## Exercise
Copy exactly the stretch of data below from the line with "Cu2Re2O7: 12.5 -1.31 13.0" through the line with "non-crystalline calcium-selenium-sulfur (41", including both of those lines.

## Provided records
{"compound": "Pb15NiS48", "space_group": "P1", "system": "(011) surface", "method": "ML-r2SCAN+rVV10", "VBM depth below vacuum [eV]": 5.02}
{"compound": "Mg2TiSnO6", "space_group": "R-3", "method": "ML-r²SCAN", "static dielectric constant": 20.7}
{"compound": "Er5Si3/Si(001) interface, with segregated Be", "method": "ML-r²SCAN", "interface energy [J m-2]": 0.61}
{"compound": "CaYCrNbO6", "space_group": "Pc", "system": "at 300 K", "method": "ML-r2SCAN+rVV10", "κ_L (isotopically pure) [W m⁻¹ K⁻¹]": 4.3}
{"compound": "Ra2NiF6", "space_group": "I4/mmm", "method": "ML-r2SCAN+U", "formation energy [eV/atom]": -3.52}
{"compound": "SrTe(100) on orthorhombic BaTiO3(010), lattice match 2", "method": "ML-r2SCAN+rVV10 with HSE06 band edges", "valence band discontinuity ΔE_v (positive if higher in SrTe) [eV]": 2.67}
{"compound": "Na2RhPt2", "space_group": "Immm", "method": "ML-r²SCAN", "formation energy [eV/atom]": -0.17}
{"compound": "Ba2Hf2ZrTe5", "space_group": "P4mm", "method": "ML-r²SCAN", "mean linear CTE at 300 K [10⁻⁶/K]": 11.8}
{"compound": "Pt5Ga3/N-terminated diamond(001) interface", "method": "ML-r²SCAN", "interface energy [J m-2]": 3.64}
{"compound": "Ag2CdSnSeS3", "space_group": "Cm", "system": "Sn-site Sb", "method": "ML-HSE", "remark": "further charges may be stable", "(+1/0) CTL above the VBM [eV]": 0.90}
{"compound": "KBaGa8As2S8", "space_group": "P2_1/c", "system": "antisite Ga on the As sublattice, in the growth that favours it most", "method": "ML-r2SCAN with HSE06 band edges", "remark": "further charges may be stable", "defect formation enthalpy with the Fermi energy at midgap [eV]": 1.36}
{"compound": "ScSe2", "space_group": "C2/m", "system": "As on Se's site, in the growth that favours it most", "method": "ML-r2SCAN with HSE06 band edges", "remark": "further charges may be stable", "defect formation enthalpy with the Fermi energy at midgap [eV]": 1.75}
{"compound": "Ho(0001) deposited on Ag2BaSnS4(001)", "method": "ML-r2SCAN+rVV10", "remark": "this method failed a lab check", "work per unit area to separate the interface into two free surfaces [J m-2]": 2.68}
{"compound": "ZrNbGa4", "space_group": "Pmmm", "system": "neutral Zr monovacancy, Zr-rich", "method": "ML-r²SCAN", "ΔE_f [eV]": 1.88}
{"compound": "amorphous 72.4Al2O3–27.6SiO2 (mol%)", "method": "ML-r2SCAN+rVV10", "remark": "a learned potential made the glass", "mass per unit volume [g/cm³]": 3.04}
{"compound": "crystalline WYN2 on top of a-ZrO2", "method": "ML-r²SCAN", "remark": "a learned potential made the glass", "work per unit area to separate the interface without relaxation [J m-2]": 2.63}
Estimates, from a fitted model

Columns: ML-estimated linear coefficient of thermal expansion [10⁻⁶ K⁻¹]; ML-estimated heat of formation [eV/atom]; ML-estimated volume per atom [Å³ per atom]
Ga2Ni: 14.4 -0.34 14.8
TbZr3Cd3: 11.6 -0.26 23
Ti3Si0.37Ge0.63C2: 9.2 -0.90 12.2
AlSi: 10.0 0.00 18.4
Eu0.95Zn1.95Cd0.05P2: 11.4 -0.87 20
Zr6Si2B: 8.7 -0.77 18.6
CaAgS: 17.6 -1.32 21
Sr2Ga8FeO15: 6.7 -2.36 13.4
TbZnNO (P4/nmm): 9.9 -2.02 13.3
YbV3C5: 7.6 -0.45 10.3
DyP0.97Pt0.03: 9.7 -1.74 23
TaSnNi2: 11.7 -0.30 14.5
KTa0.76Nb0.24O3: 7.4 -2.90 13.0
LaF13: 27.9 -1.25 16.1
Mo0.5Ti0.5Pb2O5: 17.1 -1.82 15.7
Dy2Ni3Mo2O10: 9.5 -2.32 11.3
Co2Ag2O7: 12.5 -0.53 12.1
Ba3GdRhO6: 12.2 -2.78 16.3
Ti2SO: 10.9 -2.07 12.7
Hf2CTe: 8.8 -1.08 17.4
Co5Ge2C: 12.2 -0.11 10.9
F7Na2Ta: 23.7 -3.30 13.7
K1.84Rb0.16Ti2O5: 13.3 -2.92 15.1
In2S3N4: 18.8 0.14 18.7
Rb3TaO4: 23.9 -2.47 21
Al1.957Nd0.02Fe0.028Si0.995O5: 6.8 -3.35 10.0
Ba(HSe)2 (P-3m1): 19.2 -1.01 24
CaNdNiO4 (I4/mmm): 11.8 -2.71 12.2
Sr3Zr2Ge3O9: 11.6 -2.79 15.1
Ru0.01Rh0.99: 8.5 0.01 13.8
V0.2Ti0.8: 9.0 0.00 16.8
Cu2Re2O7: 12.5 -1.31 13.0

Compound; Functional; Remark; Density [g/cc]
amorphous titanium-zirconium-tantalum (71 at.% Ti, 15 at.% Zr and 14 at.% Ta); ML-r²SCAN; a learned potential made the glass; 6.6
amorphous Si52Ni25S23; ML-r2SCAN+rVV10; a learned potential made the glass; 3.5
amorphous Zr67La25Hf8 oxide; ML-r2SCAN+rVV10; a learned potential made the glass; 6.0
non-crystalline Nb28.8Ga4.3O44.2N22.8; ML-r2SCAN+rVV10; a learned potential made the glass; 4.9
non-crystalline phosphorus niobium boron oxynitride (P0.8Nb0.1B0.1O1.225N0.783); ML-r2SCAN+rVV10; a learned potential made the glass; 3.0
non-crystalline Si26.7Sr17O28.1N28.1; ML-r2SCAN+rVV10; a learned potential made the glass; 3.6
amorphous Sn44In34Al16Zn6 oxide; ML-r2SCAN+rVV10; a learned potential made the glass; 6.2
non-crystalline Al-Zr-Y-Si-O (cation ratio Al:Zr:Y:Si = 64:22:11:3); ML-r2SCAN+rVV10; a learned potential made the glass; 4.0
amorphous Ca55Ti19P16Se10 oxide; ML-r2SCAN+rVV10; a learned potential made the glass; 3.4
amorphous cobalt-aluminum-phosphorus (71 at.% Co, 16 at.% Al and 13 at.% P); ML-r²SCAN; a learned potential made the glass; 7.4
non-crystalline Ti-Ge-Zn-O (cation ratio Ti:Ge:Zn = 41:30:29); ML-r2SCAN+rVV10; a learned potential made the glass; 4.4
amorphous Si63Y30B7 oxynitride with 17% N; ML-r2SCAN+rVV10; a learned potential made the glass; 3.4
amorphous Ni90Al10 oxynitride with 10% N; ML-r2SCAN+rVV10; a learned potential made the glass; 5.4
non-crystalline calcium-selenium-sulfur (41 at.% Ca, 23 at.% Se and 36 at.% S); ML-r2SCAN+rVV10; a learned potential made the glass; 3.4
amorphous Au78Zr22 oxide; ML-r2SCAN+rVV10; a learned potential made the glass; 8.1
non-crystalline Sn-Si-Zn-O (cation ratio Sn:Si:Zn = 42:30:28); ML-r2SCAN+rVV10; a learned potential made the glass; 5.0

## Answer below
Cu2Re2O7: 12.5 -1.31 13.0

Compound; Functional; Remark; Density [g/cc]
amorphous titanium-zirconium-tantalum (71 at.% Ti, 15 at.% Zr and 14 at.% Ta); ML-r²SCAN; a learned potential made the glass; 6.6
amorphous Si52Ni25S23; ML-r2SCAN+rVV10; a learned potential made the glass; 3.5
amorphous Zr67La25Hf8 oxide; ML-r2SCAN+rVV10; a learned potential made the glass; 6.0
non-crystalline Nb28.8Ga4.3O44.2N22.8; ML-r2SCAN+rVV10; a learned potential made the glass; 4.9
non-crystalline phosphorus niobium boron oxynitride (P0.8Nb0.1B0.1O1.225N0.783); ML-r2SCAN+rVV10; a learned potential made the glass; 3.0
non-crystalline Si26.7Sr17O28.1N28.1; ML-r2SCAN+rVV10; a learned potential made the glass; 3.6
amorphous Sn44In34Al16Zn6 oxide; ML-r2SCAN+rVV10; a learned potential made the glass; 6.2
non-crystalline Al-Zr-Y-Si-O (cation ratio Al:Zr:Y:Si = 64:22:11:3); ML-r2SCAN+rVV10; a learned potential made the glass; 4.0
amorphous Ca55Ti19P16Se10 oxide; ML-r2SCAN+rVV10; a learned potential made the glass; 3.4
amorphous cobalt-aluminum-phosphorus (71 at.% Co, 16 at.% Al and 13 at.% P); ML-r²SCAN; a learned potential made the glass; 7.4
non-crystalline Ti-Ge-Zn-O (cation ratio Ti:Ge:Zn = 41:30:29); ML-r2SCAN+rVV10; a learned potential made the glass; 4.4
amorphous Si63Y30B7 oxynitride with 17% N; ML-r2SCAN+rVV10; a learned potential made the glass; 3.4
amorphous Ni90Al10 oxynitride with 10% N; ML-r2SCAN+rVV10; a learned potential made the glass; 5.4
non-crystalline calcium-selenium-sulfur (41 at.% Ca, 23 at.% Se and 36 at.% S); ML-r2SCAN+rVV10; a learned potential made the glass; 3.4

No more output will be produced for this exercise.